### What to work on
Set down exactly the lines below, starting at the one that contains "Task: estimate the" and ending at the one that contains "Answer: formation energy E_f -2.5 eV", with both of those lines included and nothing else.

### Extracted data
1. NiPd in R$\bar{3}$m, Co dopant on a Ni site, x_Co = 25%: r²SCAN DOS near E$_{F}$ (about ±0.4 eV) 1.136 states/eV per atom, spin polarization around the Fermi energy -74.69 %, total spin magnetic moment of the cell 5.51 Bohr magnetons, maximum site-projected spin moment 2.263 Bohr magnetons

* * *

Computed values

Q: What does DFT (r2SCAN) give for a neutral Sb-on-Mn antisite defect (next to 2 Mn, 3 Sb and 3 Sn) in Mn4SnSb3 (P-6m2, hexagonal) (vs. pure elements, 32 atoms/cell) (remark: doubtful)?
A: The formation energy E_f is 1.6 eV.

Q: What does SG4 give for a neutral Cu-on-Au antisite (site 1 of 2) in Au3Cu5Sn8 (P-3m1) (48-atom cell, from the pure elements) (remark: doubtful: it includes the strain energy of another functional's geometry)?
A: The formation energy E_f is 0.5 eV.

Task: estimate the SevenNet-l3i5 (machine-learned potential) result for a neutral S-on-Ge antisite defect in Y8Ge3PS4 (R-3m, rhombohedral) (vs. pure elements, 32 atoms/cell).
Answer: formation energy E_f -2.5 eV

### Result of this task
Task: estimate the SevenNet-l3i5 (machine-learned potential) result for a neutral S-on-Ge antisite defect in Y8Ge3PS4 (R-3m, rhombohedral) (vs. pure elements, 32 atoms/cell).
Answer: formation energy E_f -2.5 eV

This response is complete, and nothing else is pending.